**YOUR TASK:** Could you print every line from the first one of the records below through the line containing "At the ML-DFT (r2SCAN) level, a", with both included and nothing else?

**MATERIAL TO PROCESS:**
**********

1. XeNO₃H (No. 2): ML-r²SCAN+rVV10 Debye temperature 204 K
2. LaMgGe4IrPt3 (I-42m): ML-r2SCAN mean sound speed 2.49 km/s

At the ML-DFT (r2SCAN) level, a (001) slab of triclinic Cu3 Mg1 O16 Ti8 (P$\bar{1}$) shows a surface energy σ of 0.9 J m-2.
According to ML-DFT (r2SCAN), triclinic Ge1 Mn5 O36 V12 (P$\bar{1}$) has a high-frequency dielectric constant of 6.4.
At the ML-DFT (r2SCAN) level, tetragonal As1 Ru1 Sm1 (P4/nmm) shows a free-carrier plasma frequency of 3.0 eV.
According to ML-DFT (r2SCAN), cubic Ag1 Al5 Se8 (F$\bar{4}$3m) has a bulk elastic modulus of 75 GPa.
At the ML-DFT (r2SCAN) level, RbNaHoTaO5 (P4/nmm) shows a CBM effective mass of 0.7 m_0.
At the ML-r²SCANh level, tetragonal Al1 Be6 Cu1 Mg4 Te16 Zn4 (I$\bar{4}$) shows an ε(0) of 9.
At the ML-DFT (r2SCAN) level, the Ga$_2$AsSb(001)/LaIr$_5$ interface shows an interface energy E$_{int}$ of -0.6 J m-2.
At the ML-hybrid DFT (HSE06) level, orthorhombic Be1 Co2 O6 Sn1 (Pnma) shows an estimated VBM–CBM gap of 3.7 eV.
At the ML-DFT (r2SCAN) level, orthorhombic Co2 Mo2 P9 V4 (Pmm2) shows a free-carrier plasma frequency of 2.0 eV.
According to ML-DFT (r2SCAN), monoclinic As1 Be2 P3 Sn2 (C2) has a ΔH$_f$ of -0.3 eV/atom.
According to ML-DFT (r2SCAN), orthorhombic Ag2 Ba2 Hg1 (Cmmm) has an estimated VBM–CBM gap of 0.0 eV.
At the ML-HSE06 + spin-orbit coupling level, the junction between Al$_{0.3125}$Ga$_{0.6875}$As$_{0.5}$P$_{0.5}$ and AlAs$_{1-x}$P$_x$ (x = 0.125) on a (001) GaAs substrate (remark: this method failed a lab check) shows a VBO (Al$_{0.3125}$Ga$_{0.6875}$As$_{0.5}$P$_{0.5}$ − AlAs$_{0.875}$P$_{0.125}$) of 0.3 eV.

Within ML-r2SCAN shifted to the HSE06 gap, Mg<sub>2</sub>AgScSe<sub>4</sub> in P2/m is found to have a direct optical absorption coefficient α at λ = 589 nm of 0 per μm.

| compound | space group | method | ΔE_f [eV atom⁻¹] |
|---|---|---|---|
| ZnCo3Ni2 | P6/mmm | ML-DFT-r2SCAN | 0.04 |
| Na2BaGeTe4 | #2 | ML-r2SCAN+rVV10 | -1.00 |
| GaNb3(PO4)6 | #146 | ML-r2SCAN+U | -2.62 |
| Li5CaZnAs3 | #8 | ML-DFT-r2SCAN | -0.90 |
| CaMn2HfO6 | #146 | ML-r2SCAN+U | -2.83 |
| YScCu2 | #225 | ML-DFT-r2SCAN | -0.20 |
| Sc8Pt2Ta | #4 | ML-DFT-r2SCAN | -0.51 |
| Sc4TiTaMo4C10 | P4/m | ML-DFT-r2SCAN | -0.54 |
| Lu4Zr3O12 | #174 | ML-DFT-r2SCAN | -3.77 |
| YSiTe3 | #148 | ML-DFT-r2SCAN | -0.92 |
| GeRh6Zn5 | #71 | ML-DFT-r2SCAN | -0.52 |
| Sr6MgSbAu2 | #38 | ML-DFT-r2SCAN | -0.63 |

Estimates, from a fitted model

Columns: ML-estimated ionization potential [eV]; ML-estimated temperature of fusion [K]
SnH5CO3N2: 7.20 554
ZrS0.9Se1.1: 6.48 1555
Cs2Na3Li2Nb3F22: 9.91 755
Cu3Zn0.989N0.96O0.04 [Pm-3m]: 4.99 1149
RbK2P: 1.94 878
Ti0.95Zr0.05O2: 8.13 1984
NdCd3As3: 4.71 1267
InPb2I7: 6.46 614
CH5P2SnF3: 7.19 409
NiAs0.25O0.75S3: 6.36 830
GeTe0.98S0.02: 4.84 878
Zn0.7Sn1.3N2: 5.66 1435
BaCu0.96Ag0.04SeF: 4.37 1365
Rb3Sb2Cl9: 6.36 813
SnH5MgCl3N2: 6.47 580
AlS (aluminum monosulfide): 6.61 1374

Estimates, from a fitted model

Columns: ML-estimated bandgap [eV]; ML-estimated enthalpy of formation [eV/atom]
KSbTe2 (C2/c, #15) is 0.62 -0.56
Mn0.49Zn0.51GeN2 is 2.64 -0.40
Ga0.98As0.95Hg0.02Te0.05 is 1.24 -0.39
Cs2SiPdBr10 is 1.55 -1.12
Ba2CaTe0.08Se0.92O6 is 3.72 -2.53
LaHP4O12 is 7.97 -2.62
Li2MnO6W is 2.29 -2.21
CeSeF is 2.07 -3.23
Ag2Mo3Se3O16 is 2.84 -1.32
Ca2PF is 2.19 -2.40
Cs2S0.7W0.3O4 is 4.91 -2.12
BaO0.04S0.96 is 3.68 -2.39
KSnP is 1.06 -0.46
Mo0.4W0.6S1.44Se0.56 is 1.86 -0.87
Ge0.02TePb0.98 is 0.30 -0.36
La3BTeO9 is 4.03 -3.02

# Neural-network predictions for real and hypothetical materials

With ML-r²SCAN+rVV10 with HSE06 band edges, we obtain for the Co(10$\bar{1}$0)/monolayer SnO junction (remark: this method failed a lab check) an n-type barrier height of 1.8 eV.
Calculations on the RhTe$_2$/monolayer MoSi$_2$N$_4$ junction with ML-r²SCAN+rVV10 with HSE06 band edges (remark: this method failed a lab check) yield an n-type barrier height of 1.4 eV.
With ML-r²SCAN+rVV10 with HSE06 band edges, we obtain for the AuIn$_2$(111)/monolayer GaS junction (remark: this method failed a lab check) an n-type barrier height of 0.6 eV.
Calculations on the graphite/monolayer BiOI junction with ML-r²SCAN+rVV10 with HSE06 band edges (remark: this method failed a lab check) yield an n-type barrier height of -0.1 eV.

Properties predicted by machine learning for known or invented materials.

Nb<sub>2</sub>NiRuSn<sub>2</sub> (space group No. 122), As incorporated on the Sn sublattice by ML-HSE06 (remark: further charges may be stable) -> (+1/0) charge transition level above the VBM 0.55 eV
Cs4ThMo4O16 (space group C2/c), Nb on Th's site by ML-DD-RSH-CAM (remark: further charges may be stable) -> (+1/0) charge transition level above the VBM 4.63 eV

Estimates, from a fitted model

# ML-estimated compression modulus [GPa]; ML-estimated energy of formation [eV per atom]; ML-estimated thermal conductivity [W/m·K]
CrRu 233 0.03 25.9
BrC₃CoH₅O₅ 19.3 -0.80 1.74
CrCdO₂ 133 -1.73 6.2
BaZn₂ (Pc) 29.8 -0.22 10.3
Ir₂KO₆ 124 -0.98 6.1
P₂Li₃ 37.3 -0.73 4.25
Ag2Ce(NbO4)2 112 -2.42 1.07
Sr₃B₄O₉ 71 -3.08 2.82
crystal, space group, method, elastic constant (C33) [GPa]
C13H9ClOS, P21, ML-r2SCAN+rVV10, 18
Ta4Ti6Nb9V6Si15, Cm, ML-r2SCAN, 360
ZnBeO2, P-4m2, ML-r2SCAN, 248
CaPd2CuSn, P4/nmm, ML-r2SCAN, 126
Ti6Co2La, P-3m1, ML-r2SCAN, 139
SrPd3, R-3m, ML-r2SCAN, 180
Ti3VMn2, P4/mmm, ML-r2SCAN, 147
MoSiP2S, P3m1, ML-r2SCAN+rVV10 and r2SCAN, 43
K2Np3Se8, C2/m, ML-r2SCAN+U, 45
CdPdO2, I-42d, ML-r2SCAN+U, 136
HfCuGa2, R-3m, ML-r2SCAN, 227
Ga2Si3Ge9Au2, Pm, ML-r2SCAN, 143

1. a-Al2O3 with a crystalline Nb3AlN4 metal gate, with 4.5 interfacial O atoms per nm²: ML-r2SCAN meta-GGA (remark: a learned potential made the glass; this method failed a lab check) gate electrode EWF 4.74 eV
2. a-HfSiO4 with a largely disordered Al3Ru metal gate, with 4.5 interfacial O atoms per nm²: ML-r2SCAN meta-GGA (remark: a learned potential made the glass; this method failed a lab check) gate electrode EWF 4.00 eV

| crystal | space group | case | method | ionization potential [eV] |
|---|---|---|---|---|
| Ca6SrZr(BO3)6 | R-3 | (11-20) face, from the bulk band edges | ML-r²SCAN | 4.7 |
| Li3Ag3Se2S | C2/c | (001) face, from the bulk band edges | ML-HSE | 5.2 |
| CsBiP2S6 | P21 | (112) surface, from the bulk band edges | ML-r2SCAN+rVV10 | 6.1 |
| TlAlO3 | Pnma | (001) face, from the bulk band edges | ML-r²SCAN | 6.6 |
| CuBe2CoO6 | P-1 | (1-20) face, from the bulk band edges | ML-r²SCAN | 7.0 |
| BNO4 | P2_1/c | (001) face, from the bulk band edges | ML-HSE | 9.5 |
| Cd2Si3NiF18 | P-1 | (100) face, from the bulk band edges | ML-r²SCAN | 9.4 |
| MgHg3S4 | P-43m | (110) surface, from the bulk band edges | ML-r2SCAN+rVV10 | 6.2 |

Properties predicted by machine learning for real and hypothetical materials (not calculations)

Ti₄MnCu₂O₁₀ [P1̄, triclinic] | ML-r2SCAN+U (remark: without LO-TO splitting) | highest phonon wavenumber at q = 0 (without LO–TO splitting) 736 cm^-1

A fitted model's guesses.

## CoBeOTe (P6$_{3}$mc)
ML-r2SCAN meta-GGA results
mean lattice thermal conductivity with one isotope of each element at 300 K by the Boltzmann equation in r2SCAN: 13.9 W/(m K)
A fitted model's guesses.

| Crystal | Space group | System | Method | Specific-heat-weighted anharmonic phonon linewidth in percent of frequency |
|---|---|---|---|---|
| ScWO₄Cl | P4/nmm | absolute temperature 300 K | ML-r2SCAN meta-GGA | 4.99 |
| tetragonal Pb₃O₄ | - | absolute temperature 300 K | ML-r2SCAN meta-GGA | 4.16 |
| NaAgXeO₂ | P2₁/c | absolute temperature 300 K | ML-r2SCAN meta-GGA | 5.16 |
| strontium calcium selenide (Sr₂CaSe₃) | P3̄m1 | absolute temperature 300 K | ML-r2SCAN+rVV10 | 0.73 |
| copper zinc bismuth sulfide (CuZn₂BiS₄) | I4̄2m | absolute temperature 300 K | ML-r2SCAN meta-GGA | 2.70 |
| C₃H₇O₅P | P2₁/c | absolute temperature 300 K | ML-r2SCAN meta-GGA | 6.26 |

**********

**WRITTEN SOLUTION:**
1. XeNO₃H (No. 2): ML-r²SCAN+rVV10 Debye temperature 204 K
2. LaMgGe4IrPt3 (I-42m): ML-r2SCAN mean sound speed 2.49 km/s

At the ML-DFT (r2SCAN) level, a (001) slab of triclinic Cu3 Mg1 O16 Ti8 (P$\bar{1}$) shows a surface energy σ of 0.9 J m-2.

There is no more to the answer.